### Exercise aim
Exact reproduction is required for all entries.

(Collected data)
━━━━━━━━━━━━━━━━━━━━

According to rVV10, HfTi4S3Se7 (P3m1) has a softest optical mode frequency at q = 0 (negative if unstable) of 14.71 1/cm.

According to r²SCAN+D3(BJ), monoclinic ordered HfS1.25Te0.75 (Pm, no. 6) (uniaxial strain ∥ [100]: +0.8%) has a softest optical mode frequency at q = 0 (negative if unstable) of 17.31 1/cm.

According to HISS, ScSn (Cmcm) has a softest optical mode frequency at q = 0 (negative if unstable) of 72.94 1/cm.

At the r2SCAN meta-GGA level, tetragonal Zr2N (P42/mnm, no. 136) shows a softest optical mode frequency at q = 0 (negative if unstable) of 53.63 1/cm.

According to GGA-PBEsol, WMoSiGe3 (Cm) (-1% uniaxial strain along [100]) has a softest optical mode frequency at q = 0 (negative if unstable) of 128.1 1/cm.

According to GGA-PBEsol, tetragonal BeHg2Zn2Se5 (I-4m2, no. 119) has a softest optical mode frequency at q = 0 (negative if unstable) of 24.30 1/cm.

According to GGA-PBEsol, trigonal Sr3Ga3Ge2SbO14 (P321, no. 150) has a softest optical mode frequency at q = 0 (negative if unstable) of 43.12 1/cm, an average electronic part of the relative permittivity of 3.543, a static refractive index n(0) averaged over directions of 1.882 and a refractive index difference ne − no of 0.029.

At the PET-MAD-S 1.6 (machine-learned potential) level, orthorhombic HfTaMo4 (Cmmm, no. 65) shows a softest optical mode frequency at q = 0 (negative if unstable) of 132.4 1/cm.

At the r2SCAN meta-GGA level, tetragonal Mg2CdZn2Te5 (I-4m2, no. 119) shows a softest optical mode frequency at q = 0 (negative if unstable) of 34.14 1/cm, an average electronic part of the relative permittivity of 6.475 and a static refractive index n(0) averaged over directions of 2.545.

According to r2SCAN meta-GGA, Sc3RhIn2 (P4/mmm) has a softest optical mode frequency at q = 0 (negative if unstable) of 71.66 1/cm.

According to GGA-PBEsol, orthorhombic HfTi2Ga (Pmmm, no. 47) has a softest optical mode frequency at q = 0 (negative if unstable) of 121.3 1/cm, an electron-phonon interaction constant lambda of 0.644 and an average distance an electron travels between collisions at 300 K of 2.527 nm.

According to PET-MAD-S 1.6+D3(BJ) (machine-learned potential), orthorhombic HgZn2SeTe2 (Imm2, no. 44) (uniaxial strain ∥ [010]: -0.5%) has a softest optical mode frequency at q = 0 (negative if unstable) of 31.22 1/cm.

According to WC, ZrPd2 (I4/mmm) has a softest optical mode frequency at q = 0 (negative if unstable) of 129.0 1/cm.

At the GGA-PBEsol level, tetragonal BaSr2SnN (P4/mmm, no. 123) shows a softest optical mode frequency at q = 0 (negative if unstable) of 62.07 1/cm, a ρab (phonon-limited, 300 K) of 74.92 μΩ cm, a phonon-induced electrical resistivity in the c direction at 300 K of 34.21 μΩ cm, an electron-phonon interaction constant lambda of 0.443 and an average distance an electron travels between collisions at 300 K of 3.921 nm.

According to GGA-PBEsol, tetragonal ordered Sn0.5Si0.5S2 (I-4, no. 82) has a softest optical mode frequency at q = 0 (negative if unstable) of 87.13 1/cm, an average electronic part of the relative permittivity of 5.929, a directionally averaged lattice thermal conductivity κL at 300 K of 3.567 W/mK, a κL (⊥ c, 300 K) of 3.136 W/mK, an isotopically pure lattice thermal conductivity κ_pure at 300 K, averaged over x, y and z of 3.620 W/mK and a static refractive index n(0) averaged over directions of 2.435.

At the GFN1-xTB (tight binding) level, Si4CGe3 (P3m1) shows a softest optical mode frequency at q = 0 (negative if unstable) of -37.62 1/cm.

According to PET-OMAD-S (machine-learned potential), orthorhombic Hg2ZnTe3 (Imm2, no. 44) has a softest optical mode frequency at q = 0 (negative if unstable) of 18.55 1/cm, a directionally averaged lattice thermal conductivity κL at 300 K of 0.985 W/mK and an isotopically pure lattice thermal conductivity κ_pure at 300 K, averaged over x, y and z of 0.987 W/mK.

According to GGA-PBEsol, TlNaTeBr4Cl2 (C2) (on the lattice of KNaTeBr4Cl2) has a softest optical mode frequency at q = 0 (negative if unstable) of 12.12 1/cm.

According to r2SCAN meta-GGA, Ga4S4TeSe (Imm2) has a softest optical mode frequency at q = 0 (negative if unstable) of 54.11 1/cm, an average electronic part of the relative permittivity of 5.387 and a static refractive index n(0) averaged over directions of 2.321.

According to GGA-PBEsol, trigonal TiNb5Al2C4 (P3m1, no. 156) has a softest optical mode frequency at q = 0 (negative if unstable) of 66.16 1/cm, a ρab (phonon-limited, 300 K) of 30.05 μΩ cm, a phonon-induced electrical resistivity in the c direction at 300 K of 142.2 μΩ cm, an electron-phonon interaction constant lambda of 0.383 and an average distance an electron travels between collisions at 300 K of 6.210 nm.

According to PET-OMat-S (machine-learned potential), tetragonal W2IrNiCu2Al2 (P-4m2, no. 115) (remark: doubtful: it relaxed to a cell whose proportions differ from the given one's by over 8%) has a softest optical mode frequency at q = 0 (negative if unstable) of 45.78 1/cm.

At the PBE0 level, monoclinic BeCd4Se2Te3 (Cm, no. 8) shows a softest optical mode frequency at q = 0 (negative if unstable) of 33.14 1/cm.

At the r2SCAN meta-GGA level, tetragonal PbPtO4 (I41md, no. 109) shows a softest optical mode frequency at q = 0 (negative if unstable) of -87.57 1/cm.

According to r2SCAN meta-GGA, cubic ordered Zr0.75Ti0.25O2 (P-43m, no. 215) (-1.6% equibiaxial strain in (001)) has a softest optical mode frequency at q = 0 (negative if unstable) of 137.7 1/cm, an average electronic part of the relative permittivity of 5.324, a static refractive index n(0) averaged over directions of 2.308 and a refractive index difference ne − no of -0.011.

According to PET-MAD-S 1.6 (machine-learned potential), monoclinic ordered Si0.5Ge0.125Sn0.375 (P2, no. 3) (uniaxial strain ∥ [001]: +1.2%) has a softest optical mode frequency at q = 0 (negative if unstable) of 61.54 1/cm.

At the GGA-PBEsol level, orthorhombic CoNiAgIr (Pmm2, no. 25) (uniaxial strain ∥ [010]: +0.5%) shows a softest optical mode frequency at q = 0 (negative if unstable) of 106.2 1/cm.

According to optPBE-vdW, stannite-type Cu2HgGeS4 (sheared by +3.38% between the [001] and [110] axes) has a softest optical mode frequency at q = 0 (negative if unstable) of 39.22 1/cm.

At the GGA-PBEsol level, trigonal ditantalum silicide (P-3m1, no. 164) (-1% equibiaxial strain in (10-10)) shows a softest optical mode frequency at q = 0 (negative if unstable) of 118.2 1/cm.

At the SevenNet-l3i5 (machine-learned potential) level, orthorhombic Sr2AgAuCo2Si4 (C222, no. 21) shows a softest optical mode frequency at q = 0 (negative if unstable) of 45.79 1/cm.

At the DFT-LDA level, orthorhombic copper(I) dicyanamide (Cmcm, no. 63) (+1% equibiaxial strain in (010)) (remark: doubtful: it relaxed to a cell whose proportions differ from the given one's by over 8%) shows a softest optical mode frequency at q = 0 (negative if unstable) of 13.64 1/cm.

At the PET-OMat-S (machine-learned potential) level, tetragonal Hf2CrIn (P4/mmm, no. 123) (uniaxial strain ∥ [100]: +2.4%) shows a softest optical mode frequency at q = 0 (negative if unstable) of 77.29 1/cm.

At the GGA-PBEsol level, orthorhombic ordered MoGe0.5Si1.5 (Amm2, no. 38) shows a softest optical mode frequency at q = 0 (negative if unstable) of 175.8 1/cm.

━━━━━━━━━━━━━━━━━━━━

### Output of the exercise
According to rVV10, HfTi4S3Se7 (P3m1) has a softest optical mode frequency at q = 0 (negative if unstable) of 14.71 1/cm.

According to r²SCAN+D3(BJ), monoclinic ordered HfS1.25Te0.75 (Pm, no. 6) (uniaxial strain ∥ [100]: +0.8%) has a softest optical mode frequency at q = 0 (negative if unstable) of 17.31 1/cm.

According to HISS, ScSn (Cmcm) has a softest optical mode frequency at q = 0 (negative if unstable) of 72.94 1/cm.

At the r2SCAN meta-GGA level, tetragonal Zr2N (P42/mnm, no. 136) shows a softest optical mode frequency at q = 0 (negative if unstable) of 53.63 1/cm.

According to GGA-PBEsol, WMoSiGe3 (Cm) (-1% uniaxial strain along [100]) has a softest optical mode frequency at q = 0 (negative if unstable) of 128.1 1/cm.

According to GGA-PBEsol, tetragonal BeHg2Zn2Se5 (I-4m2, no. 119) has a softest optical mode frequency at q = 0 (negative if unstable) of 24.30 1/cm.

According to GGA-PBEsol, trigonal Sr3Ga3Ge2SbO14 (P321, no. 150) has a softest optical mode frequency at q = 0 (negative if unstable) of 43.12 1/cm, an average electronic part of the relative permittivity of 3.543, a static refractive index n(0) averaged over directions of 1.882 and a refractive index difference ne − no of 0.029.

At the PET-MAD-S 1.6 (machine-learned potential) level, orthorhombic HfTaMo4 (Cmmm, no. 65) shows a softest optical mode frequency at q = 0 (negative if unstable) of 132.4 1/cm.

At the r2SCAN meta-GGA level, tetragonal Mg2CdZn2Te5 (I-4m2, no. 119) shows a softest optical mode frequency at q = 0 (negative if unstable) of 34.14 1/cm, an average electronic part of the relative permittivity of 6.475 and a static refractive index n(0) averaged over directions of 2.545.

According to r2SCAN meta-GGA, Sc3RhIn2 (P4/mmm) has a softest optical mode frequency at q = 0 (negative if unstable) of 71.66 1/cm.

According to GGA-PBEsol, orthorhombic HfTi2Ga (Pmmm, no. 47) has a softest optical mode frequency at q = 0 (negative if unstable) of 121.3 1/cm, an electron-phonon interaction constant lambda of 0.644 and an average distance an electron travels between collisions at 300 K of 2.527 nm.

According to PET-MAD-S 1.6+D3(BJ) (machine-learned potential), orthorhombic HgZn2SeTe2 (Imm2, no. 44) (uniaxial strain ∥ [010]: -0.5%) has a softest optical mode frequency at q = 0 (negative if unstable) of 31.22 1/cm.

According to WC, ZrPd2 (I4/mmm) has a softest optical mode frequency at q = 0 (negative if unstable) of 129.0 1/cm.

At the GGA-PBEsol level, tetragonal BaSr2SnN (P4/mmm, no. 123) shows a softest optical mode frequency at q = 0 (negative if unstable) of 62.07 1/cm, a ρab (phonon-limited, 300 K) of 74.92 μΩ cm, a phonon-induced electrical resistivity in the c direction at 300 K of 34.21 μΩ cm, an electron-phonon interaction constant lambda of 0.443 and an average distance an electron travels between collisions at 300 K of 3.921 nm.

According to GGA-PBEsol, tetragonal ordered Sn0.5Si0.5S2 (I-4, no. 82) has a softest optical mode frequency at q = 0 (negative if unstable) of 87.13 1/cm, an average electronic part of the relative permittivity of 5.929, a directionally averaged lattice thermal conductivity κL at 300 K of 3.567 W/mK, a κL (⊥ c, 300 K) of 3.136 W/mK, an isotopically pure lattice thermal conductivity κ_pure at 300 K, averaged over x, y and z of 3.620 W/mK and a static refractive index n(0) averaged over directions of 2.435.

At the GFN1-xTB (tight binding) level, Si4CGe3 (P3m1) shows a softest optical mode frequency at q = 0 (negative if unstable) of -37.62 1/cm.

According to PET-OMAD-S (machine-learned potential), orthorhombic Hg2ZnTe3 (Imm2, no. 44) has a softest optical mode frequency at q = 0 (negative if unstable) of 18.55 1/cm, a directionally averaged lattice thermal conductivity κL at 300 K of 0.985 W/mK and an isotopically pure lattice thermal conductivity κ_pure at 300 K, averaged over x, y and z of 0.987 W/mK.

According to GGA-PBEsol, TlNaTeBr4Cl2 (C2) (on the lattice of KNaTeBr4Cl2) has a softest optical mode frequency at q = 0 (negative if unstable) of 12.12 1/cm.

According to r2SCAN meta-GGA, Ga4S4TeSe (Imm2) has a softest optical mode frequency at q = 0 (negative if unstable) of 54.11 1/cm, an average electronic part of the relative permittivity of 5.387 and a static refractive index n(0) averaged over directions of 2.321.

According to GGA-PBEsol, trigonal TiNb5Al2C4 (P3m1, no. 156) has a softest optical mode frequency at q = 0 (negative if unstable) of 66.16 1/cm, a ρab (phonon-limited, 300 K) of 30.05 μΩ cm, a phonon-induced electrical resistivity in the c direction at 300 K of 142.2 μΩ cm, an electron-phonon interaction constant lambda of 0.383 and an average distance an electron travels between collisions at 300 K of 6.210 nm.

According to PET-OMat-S (machine-learned potential), tetragonal W2IrNiCu2Al2 (P-4m2, no. 115) (remark: doubtful: it relaxed to a cell whose proportions differ from the given one's by over 8%) has a softest optical mode frequency at q = 0 (negative if unstable) of 45.78 1/cm.

At the PBE0 level, monoclinic BeCd4Se2Te3 (Cm, no. 8) shows a softest optical mode frequency at q = 0 (negative if unstable) of 33.14 1/cm.

At the r2SCAN meta-GGA level, tetragonal PbPtO4 (I41md, no. 109) shows a softest optical mode frequency at q = 0 (negative if unstable) of -87.57 1/cm.

According to r2SCAN meta-GGA, cubic ordered Zr0.75Ti0.25O2 (P-43m, no. 215) (-1.6% equibiaxial strain in (001)) has a softest optical mode frequency at q = 0 (negative if unstable) of 137.7 1/cm, an average electronic part of the relative permittivity of 5.324, a static refractive index n(0) averaged over directions of 2.308 and a refractive index difference ne − no of -0.011.

According to PET-MAD-S 1.6 (machine-learned potential), monoclinic ordered Si0.5Ge0.125Sn0.375 (P2, no. 3) (uniaxial strain ∥ [001]: +1.2%) has a softest optical mode frequency at q = 0 (negative if unstable) of 61.54 1/cm.

At the GGA-PBEsol level, orthorhombic CoNiAgIr (Pmm2, no. 25) (uniaxial strain ∥ [010]: +0.5%) shows a softest optical mode frequency at q = 0 (negative if unstable) of 106.2 1/cm.

According to optPBE-vdW, stannite-type Cu2HgGeS4 (sheared by +3.38% between the [001] and [110] axes) has a softest optical mode frequency at q = 0 (negative if unstable) of 39.22 1/cm.

At the GGA-PBEsol level, trigonal ditantalum silicide (P-3m1, no. 164) (-1% equibiaxial strain in (10-10)) shows a softest optical mode frequency at q = 0 (negative if unstable) of 118.2 1/cm.

At the SevenNet-l3i5 (machine-learned potential) level, orthorhombic Sr2AgAuCo2Si4 (C222, no. 21) shows a softest optical mode frequency at q = 0 (negative if unstable) of 45.79 1/cm.

At the DFT-LDA level, orthorhombic copper(I) dicyanamide (Cmcm, no. 63) (+1% equibiaxial strain in (010)) (remark: doubtful: it relaxed to a cell whose proportions differ from the given one's by over 8%) shows a softest optical mode frequency at q = 0 (negative if unstable) of 13.64 1/cm.

At the PET-OMat-S (machine-learned potential) level, tetragonal Hf2CrIn (P4/mmm, no. 123) (uniaxial strain ∥ [100]: +2.4%) shows a softest optical mode frequency at q = 0 (negative if unstable) of 77.29 1/cm.

At the GGA-PBEsol level, orthorhombic ordered MoGe0.5Si1.5 (Amm2, no. 38) shows a softest optical mode frequency at q = 0 (negative if unstable) of 175.8 1/cm.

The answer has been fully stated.